▶ What you should do
Write out all the data again, exactly.

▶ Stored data

Simulation summary

[r2SCAN + T-matrix and Boltzmann transport] diamond cubic Si [Fd-3m], interstitial Zn, neutral (remark: this method missed its lab check): lattice thermal conductivity at 300 K (1e17 defects/cm³) = 164 W/(m K), lattice thermal conductivity at 300 K (1e18 defects/cm³) = 159 W/(m K), lattice thermal conductivity at 300 K (1e19 defects/cm³) = 133 W/(m K), lattice thermal conductivity at 300 K (1e20 defects/cm³) = 75.9 W/(m K), lattice thermal conductivity at 300 K (1e21 defects/cm³) = 28.5 W/(m K)
[harmonic transition-state theory on optB88-vdW//rev-vdW-DF2] C6* chain scission to CCCC* and C2* over Si-terminated Mo3Si(110), chain-C6: a chain of bare carbon atoms (remark: the same calculation in rev-vdW-DF2 missed its lab check on barriers): log10 of the forward rate constant in s⁻¹ (200 °C) = 2.6, log10 of the forward rate constant in s⁻¹ (300 °C) = 4.6, log10 of the forward rate constant in s⁻¹ (400 °C) = 5.9, log10 of the backward rate constant in s⁻¹ (300 °C, per site at unit coverages) = 4.4
[RPBE//PBE0-D3(BJ)] gas-phase reaction WO3 → WO2 + O (remark: not checked against measurements): reaction enthalpy at 298 K = 604.3 kJ/mol
[ωB97M-V//PBE0-D3(BJ)] gas-phase reaction SiI3N(C(CH3)(NCH3))(CH3) → SiI2N(C(CH3)(NCH3))(CH3) + I: reaction enthalpy at 298 K = 264.7 kJ/mol
[DFT-PBEsol] Al0.67Sc0.33N in the NaCl (B1) structure containing 2.08% gadolinium on the metal sites, cell and ions relaxed to zero stress, single Al31Sc16GdN48 SQS cell (remark: not checked against measurements): lattice constant a = 4.237 Å
[PBE0-D3(BJ) on r2SCAN+rVV10 geometries] SiOCN glass (H atomic fraction 11%, model stoichiometry Si40O40N18C10H14), one H2O molecule, most stable site in a single supercell, center 1.99 Å from the nearest unperturbed host atom, shortest guest–host distance d(H–N) = 1.83 Å (remark: not checked against measurements; the glass is a bond-switching model; for the intact gas, which may also react with the glass): solution energy (from the free gas, negative if bound) = -0.74 eV
[r2SCAN+rVV10//rev-vdW-DF2] CO(ad) on Mo(110) precovered with the same species at an areal density of 7.1 nm⁻², slab cell with a surface area of 1.12 nm² (remark: the same calculation in rev-vdW-DF2 missed its lab check on clean surfaces): adsorption energy (negative if bound) = -1.82 eV, change in adsorption energy from the clean surface (positive if weaker) = 0.34 eV
[r2SCAN+rVV10] fluorinated α-phase Al2O3(0001) with 10.2 F per square nanometre, top Al atom (originally bonded to 3 F and 3 O) carrying 1 OCH3 (the surface has 1 F fewer), with surface reconstruction, 1.37 nm² surface cell (remark: the starting site has a lower form; the surface has many rebuilt forms, and lower ones may exist): Bader charge of the Al atom = 2.61 e, total Bader charge of the ligands = -0.83 e, outward displacement of the Al atom = -0.08 Å, length of the Al atom's shortest bond to the surface = 1.74 Å, number of the Al atom's remaining bonds to the surface = 5
[r2SCAN-D4//ωB97X-D3(BJ)] the gas-phase dissociative electron attachment e⁻ + ScCl3(C2H4) → ScCl2(C2H4)⁻ + Cl (remark: not checked against measurements): thermochemical threshold energy at 0 K = 2.60 eV
[r2SCAN+SOC + Boltzmann transport with a constant relaxation time] AgCuO2 [C2/m], r2SCAN structure, axes b < c < a (remark: the same calculation in r2SCAN missed its lab check on Hall coefficients for a constant mean free path; its Fermi surface is small, so slight doping could change this greatly; it has a gap, or nearly one, in some functional, so may be no metal; the lattice has imaginary phonons at 295 K in one or more functionals; so anisotropic that a polycrystal's value can lie far from the mean): ordinary weak-field Hall coefficient at 295 K (negative if electron-like) (averaged over directions) = -30.6 ×10⁻¹⁰ m³/C
[PBE0-D3(BJ)] gas-phase reaction SnMe3(OEt) → SnMe2(OEt) + Me: bond dissociation enthalpy at 298 K = 278.1 kJ/mol, reaction entropy at 298 K and 1 bar = 157 J/(mol K)
[DFT-PBEsol] α-cristobalite SiO2(101) with 4.9 single silanols per nm², band of the antisymmetric C-H stretch of CH3 bonded to N (the lower in wavenumber of 2 such; 3 modes per cell) at the reacting site after the step O-Hf(C5H5)(NMe2)2* → O-HfH(C5H5)(NMe2)* + MeN=CH2 (earlier: HfCp(NMe2)3 binds at O-H and loses NMe2 as HNMe2), 1.6 nm² cell (remark: such values missed their lab check in r2SCAN+rVV10; the product may have lower forms): harmonic wavenumber (intensity-weighted mean) = 2947 cm-1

▶ Expected output
Simulation summary

[r2SCAN + T-matrix and Boltzmann transport] diamond cubic Si [Fd-3m], interstitial Zn, neutral (remark: this method missed its lab check): lattice thermal conductivity at 300 K (1e17 defects/cm³) = 164 W/(m K), lattice thermal conductivity at 300 K (1e18 defects/cm³) = 159 W/(m K), lattice thermal conductivity at 300 K (1e19 defects/cm³) = 133 W/(m K), lattice thermal conductivity at 300 K (1e20 defects/cm³) = 75.9 W/(m K), lattice thermal conductivity at 300 K (1e21 defects/cm³) = 28.5 W/(m K)
[harmonic transition-state theory on optB88-vdW//rev-vdW-DF2] C6* chain scission to CCCC* and C2* over Si-terminated Mo3Si(110), chain-C6: a chain of bare carbon atoms (remark: the same calculation in rev-vdW-DF2 missed its lab check on barriers): log10 of the forward rate constant in s⁻¹ (200 °C) = 2.6, log10 of the forward rate constant in s⁻¹ (300 °C) = 4.6, log10 of the forward rate constant in s⁻¹ (400 °C) = 5.9, log10 of the backward rate constant in s⁻¹ (300 °C, per site at unit coverages) = 4.4
[RPBE//PBE0-D3(BJ)] gas-phase reaction WO3 → WO2 + O (remark: not checked against measurements): reaction enthalpy at 298 K = 604.3 kJ/mol
[ωB97M-V//PBE0-D3(BJ)] gas-phase reaction SiI3N(C(CH3)(NCH3))(CH3) → SiI2N(C(CH3)(NCH3))(CH3) + I: reaction enthalpy at 298 K = 264.7 kJ/mol
[DFT-PBEsol] Al0.67Sc0.33N in the NaCl (B1) structure containing 2.08% gadolinium on the metal sites, cell and ions relaxed to zero stress, single Al31Sc16GdN48 SQS cell (remark: not checked against measurements): lattice constant a = 4.237 Å
[PBE0-D3(BJ) on r2SCAN+rVV10 geometries] SiOCN glass (H atomic fraction 11%, model stoichiometry Si40O40N18C10H14), one H2O molecule, most stable site in a single supercell, center 1.99 Å from the nearest unperturbed host atom, shortest guest–host distance d(H–N) = 1.83 Å (remark: not checked against measurements; the glass is a bond-switching model; for the intact gas, which may also react with the glass): solution energy (from the free gas, negative if bound) = -0.74 eV
[r2SCAN+rVV10//rev-vdW-DF2] CO(ad) on Mo(110) precovered with the same species at an areal density of 7.1 nm⁻², slab cell with a surface area of 1.12 nm² (remark: the same calculation in rev-vdW-DF2 missed its lab check on clean surfaces): adsorption energy (negative if bound) = -1.82 eV, change in adsorption energy from the clean surface (positive if weaker) = 0.34 eV
[r2SCAN+rVV10] fluorinated α-phase Al2O3(0001) with 10.2 F per square nanometre, top Al atom (originally bonded to 3 F and 3 O) carrying 1 OCH3 (the surface has 1 F fewer), with surface reconstruction, 1.37 nm² surface cell (remark: the starting site has a lower form; the surface has many rebuilt forms, and lower ones may exist): Bader charge of the Al atom = 2.61 e, total Bader charge of the ligands = -0.83 e, outward displacement of the Al atom = -0.08 Å, length of the Al atom's shortest bond to the surface = 1.74 Å, number of the Al atom's remaining bonds to the surface = 5
[r2SCAN-D4//ωB97X-D3(BJ)] the gas-phase dissociative electron attachment e⁻ + ScCl3(C2H4) → ScCl2(C2H4)⁻ + Cl (remark: not checked against measurements): thermochemical threshold energy at 0 K = 2.60 eV
[r2SCAN+SOC + Boltzmann transport with a constant relaxation time] AgCuO2 [C2/m], r2SCAN structure, axes b < c < a (remark: the same calculation in r2SCAN missed its lab check on Hall coefficients for a constant mean free path; its Fermi surface is small, so slight doping could change this greatly; it has a gap, or nearly one, in some functional, so may be no metal; the lattice has imaginary phonons at 295 K in one or more functionals; so anisotropic that a polycrystal's value can lie far from the mean): ordinary weak-field Hall coefficient at 295 K (negative if electron-like) (averaged over directions) = -30.6 ×10⁻¹⁰ m³/C
[PBE0-D3(BJ)] gas-phase reaction SnMe3(OEt) → SnMe2(OEt) + Me: bond dissociation enthalpy at 298 K = 278.1 kJ/mol, reaction entropy at 298 K and 1 bar = 157 J/(mol K)
[DFT-PBEsol] α-cristobalite SiO2(101) with 4.9 single silanols per nm², band of the antisymmetric C-H stretch of CH3 bonded to N (the lower in wavenumber of 2 such; 3 modes per cell) at the reacting site after the step O-Hf(C5H5)(NMe2)2* → O-HfH(C5H5)(NMe2)* + MeN=CH2 (earlier: HfCp(NMe2)3 binds at O-H and loses NMe2 as HNMe2), 1.6 nm² cell (remark: such values missed their lab check in r2SCAN+rVV10; the product may have lower forms): harmonic wavenumber (intensity-weighted mean) = 2947 cm-1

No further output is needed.